> [EXERCISE DIRECTIONS] In full and without alteration, print the entries.

> [MATERIAL PROVIDED]
Simulation summary

SrFe₂N₃ in Cmc2₁ by r²SCAN => maximum magnetic moment on an individual atom 2.64 μ_B, spontaneous magnetization 0.00 T, abs((N_↑ − N_↓)/(N_↑ + N_↓)) at EF 0.0 %, energy change from FM to the most stable non-FM ordering -356 meV per magnetic atom
Ba₄Co₃O₇ in I-43m by r²SCAN+U => maximum magnetic moment on an individual atom 2.40 μ_B, spontaneous magnetization 0.00 T, energy change from FM to the most stable non-FM ordering -146 meV per magnetic atom
LiNbO3-type FeInO₃ by r²SCAN => maximum magnetic moment on an individual atom 3.79 μ_B, spontaneous magnetization 0.00 T, energy change from FM to the most stable non-FM ordering -223 meV per magnetic atom
Li₂FeSiO₄ in P2₁ by HSE06 => maximum magnetic moment on an individual atom 3.30 μ_B, spontaneous magnetization 0.00 T, energy change from FM to the most stable non-FM ordering -18 meV per magnetic atom
CaCu3Ru4O12 in Im-3 by r²SCAN => maximum magnetic moment on an individual atom 0.94 μ_B, spontaneous magnetization 0.29 T, abs((N_↑ − N_↓)/(N_↑ + N_↓)) at EF 100 %
CsFeF₄ in P4/mmm by r²SCAN => maximum magnetic moment on an individual atom 3.94 μ_B, spontaneous magnetization 0.00 T, energy change from FM to the most stable non-FM ordering -145 meV per magnetic atom
NaMnO₃ in R-3 by r²SCAN+U => maximum magnetic moment on an individual atom 2.35 μ_B, spontaneous magnetization 0.42 T, abs((N_↑ − N_↓)/(N_↑ + N_↓)) at EF 100 %, energy change from FM to the most stable non-FM ordering 6 meV per magnetic atom
BaHgCrF4 in I-4m2 by r²SCAN+U => maximum magnetic moment on an individual atom 2.81 μ_B, spontaneous magnetization 0.00 T
UPtAs in P6₃/mmc by r²SCAN (remark: the magnetic order is undecided) => maximum magnetic moment on an individual atom 2.60 μ_B, spontaneous magnetization 0.55 T, abs((N_↑ − N_↓)/(N_↑ + N_↓)) at EF 85 %, energy change from FM to the most stable non-FM ordering 3.5 meV per magnetic atom
NaAgF₃ in Cc by r²SCAN => maximum magnetic moment on an individual atom 0.51 μ_B, spontaneous magnetization 0.00 T, energy change from FM to the most stable non-FM ordering -44 meV per magnetic atom
Na2WTcO6 in P21/c by r²SCAN+U => maximum magnetic moment on an individual atom 1.50 μ_B, spontaneous magnetization 0.00 T, energy change from FM to the most stable non-FM ordering -148 meV per magnetic atom
BaCrTeO₆ in Cc by r²SCAN+U => maximum magnetic moment on an individual atom 1.69 μ_B, spontaneous magnetization 0.00 T, energy change from FM to the most stable non-FM ordering -2 meV per magnetic atom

> [TASK SOLUTION]
Simulation summary

SrFe₂N₃ in Cmc2₁ by r²SCAN => maximum magnetic moment on an individual atom 2.64 μ_B, spontaneous magnetization 0.00 T, abs((N_↑ − N_↓)/(N_↑ + N_↓)) at EF 0.0 %, energy change from FM to the most stable non-FM ordering -356 meV per magnetic atom
Ba₄Co₃O₇ in I-43m by r²SCAN+U => maximum magnetic moment on an individual atom 2.40 μ_B, spontaneous magnetization 0.00 T, energy change from FM to the most stable non-FM ordering -146 meV per magnetic atom
LiNbO3-type FeInO₃ by r²SCAN => maximum magnetic moment on an individual atom 3.79 μ_B, spontaneous magnetization 0.00 T, energy change from FM to the most stable non-FM ordering -223 meV per magnetic atom
Li₂FeSiO₄ in P2₁ by HSE06 => maximum magnetic moment on an individual atom 3.30 μ_B, spontaneous magnetization 0.00 T, energy change from FM to the most stable non-FM ordering -18 meV per magnetic atom
CaCu3Ru4O12 in Im-3 by r²SCAN => maximum magnetic moment on an individual atom 0.94 μ_B, spontaneous magnetization 0.29 T, abs((N_↑ − N_↓)/(N_↑ + N_↓)) at EF 100 %
CsFeF₄ in P4/mmm by r²SCAN => maximum magnetic moment on an individual atom 3.94 μ_B, spontaneous magnetization 0.00 T, energy change from FM to the most stable non-FM ordering -145 meV per magnetic atom
NaMnO₃ in R-3 by r²SCAN+U => maximum magnetic moment on an individual atom 2.35 μ_B, spontaneous magnetization 0.42 T, abs((N_↑ − N_↓)/(N_↑ + N_↓)) at EF 100 %, energy change from FM to the most stable non-FM ordering 6 meV per magnetic atom
BaHgCrF4 in I-4m2 by r²SCAN+U => maximum magnetic moment on an individual atom 2.81 μ_B, spontaneous magnetization 0.00 T
UPtAs in P6₃/mmc by r²SCAN (remark: the magnetic order is undecided) => maximum magnetic moment on an individual atom 2.60 μ_B, spontaneous magnetization 0.55 T, abs((N_↑ − N_↓)/(N_↑ + N_↓)) at EF 85 %, energy change from FM to the most stable non-FM ordering 3.5 meV per magnetic atom
NaAgF₃ in Cc by r²SCAN => maximum magnetic moment on an individual atom 0.51 μ_B, spontaneous magnetization 0.00 T, energy change from FM to the most stable non-FM ordering -44 meV per magnetic atom
Na2WTcO6 in P21/c by r²SCAN+U => maximum magnetic moment on an individual atom 1.50 μ_B, spontaneous magnetization 0.00 T, energy change from FM to the most stable non-FM ordering -148 meV per magnetic atom
BaCrTeO₆ in Cc by r²SCAN+U => maximum magnetic moment on an individual atom 1.69 μ_B, spontaneous magnetization 0.00 T, energy change from FM to the most stable non-FM ordering -2 meV per magnetic atom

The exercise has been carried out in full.